Your objective - Print every line below. Match each one exactly.

Records for the exercise -
Crystal & Symmetry & System & Functional & Remark & Result \\
\hline
ordered Al$_{0.5}$In$_{0.5}$Cl$_{3}$ & C2/c & - & rev-vdW-DF2 & - & orientationally averaged effective hole mass (harmonic average) 2.312 m₀ \\
CAl$_{4}$Cl$_{6}$O & R3m & at 1 GPa & r2SCAN+D3(BJ) & doubtful & orientationally averaged effective hole mass (harmonic average) 1.543 m₀ \\
C$_{5}$H$_{11}$NO$_{2}$ & P2$_{1}$/c & at 4 GPa & LDA & doubtful & orientationally averaged effective hole mass (harmonic average) 3.139 m₀ \\
Bi$_{3}$ScSb$_{2}$Se$_{9}$ & P3m1 & - & vdW-DF2 & - & orientationally averaged effective hole mass (harmonic average) 0.494 m₀ \\
Sr2In3GaO8 & R-3m & - & HSE06 & doubtful & orientationally averaged effective hole mass (harmonic average) 1.908 m₀ \\
AgPbTeF & P4/nmm & - & SOGGA & - & orientationally averaged effective hole mass (harmonic average) 0.493 m₀; VRH shear modulus G 22.77 GPa; Young's modulus E in the Hill approximation 60.83 GPa; stiffness matrix element C11 98.74 GPa; stiffness matrix element C12 50.06 GPa \\
FeTeCl$_{7}$ & P1 & at 2 GPa & rev-vdW-DF2 & doubtful & orientationally averaged effective hole mass (harmonic average) 2.970 m₀ \\
ScGe2SbTe5 & P3m1 & - & rev-vdW-DF2 & - & orientationally averaged effective hole mass (harmonic average) 0.129 m₀ \\
C2H4N2Te2 & P21/c & - & r2SCAN+D3(BJ) & doubtful & orientationally averaged effective hole mass (harmonic average) 1.046 m₀ \\
KAg₂PSe₄ & I222 & with the lattice vectors of KAu₂PSe₄ & rSCAN & - & orientationally averaged effective hole mass (harmonic average) 0.467 m₀ \\
InBNP & C2/m & - & rev-vdW-DF2 & - & orientationally averaged effective hole mass (harmonic average) 0.393 m₀; VRH shear modulus G 35.71 GPa; Young's modulus E in the Hill approximation 94.87 GPa; Poisson's ratio ν$_{H}$ in the Hill approximation 0.328 \\
ordered Mg$_{0.5}$Zn$_{0.5}$SnP$_{2}$O$_{8}$ & C2/m & - & r2SCAN+rVV10 & - & orientationally averaged effective hole mass (harmonic average) 1.962 m₀ \\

Your response -
Crystal & Symmetry & System & Functional & Remark & Result \\
\hline
ordered Al$_{0.5}$In$_{0.5}$Cl$_{3}$ & C2/c & - & rev-vdW-DF2 & - & orientationally averaged effective hole mass (harmonic average) 2.312 m₀ \\
CAl$_{4}$Cl$_{6}$O & R3m & at 1 GPa & r2SCAN+D3(BJ) & doubtful & orientationally averaged effective hole mass (harmonic average) 1.543 m₀ \\
C$_{5}$H$_{11}$NO$_{2}$ & P2$_{1}$/c & at 4 GPa & LDA & doubtful & orientationally averaged effective hole mass (harmonic average) 3.139 m₀ \\
Bi$_{3}$ScSb$_{2}$Se$_{9}$ & P3m1 & - & vdW-DF2 & - & orientationally averaged effective hole mass (harmonic average) 0.494 m₀ \\
Sr2In3GaO8 & R-3m & - & HSE06 & doubtful & orientationally averaged effective hole mass (harmonic average) 1.908 m₀ \\
AgPbTeF & P4/nmm & - & SOGGA & - & orientationally averaged effective hole mass (harmonic average) 0.493 m₀; VRH shear modulus G 22.77 GPa; Young's modulus E in the Hill approximation 60.83 GPa; stiffness matrix element C11 98.74 GPa; stiffness matrix element C12 50.06 GPa \\
FeTeCl$_{7}$ & P1 & at 2 GPa & rev-vdW-DF2 & doubtful & orientationally averaged effective hole mass (harmonic average) 2.970 m₀ \\
ScGe2SbTe5 & P3m1 & - & rev-vdW-DF2 & - & orientationally averaged effective hole mass (harmonic average) 0.129 m₀ \\
C2H4N2Te2 & P21/c & - & r2SCAN+D3(BJ) & doubtful & orientationally averaged effective hole mass (harmonic average) 1.046 m₀ \\
KAg₂PSe₄ & I222 & with the lattice vectors of KAu₂PSe₄ & rSCAN & - & orientationally averaged effective hole mass (harmonic average) 0.467 m₀ \\
InBNP & C2/m & - & rev-vdW-DF2 & - & orientationally averaged effective hole mass (harmonic average) 0.393 m₀; VRH shear modulus G 35.71 GPa; Young's modulus E in the Hill approximation 94.87 GPa; Poisson's ratio ν$_{H}$ in the Hill approximation 0.328 \\
ordered Mg$_{0.5}$Zn$_{0.5}$SnP$_{2}$O$_{8}$ & C2/m & - & r2SCAN+rVV10 & - & orientationally averaged effective hole mass (harmonic average) 1.962 m₀ \\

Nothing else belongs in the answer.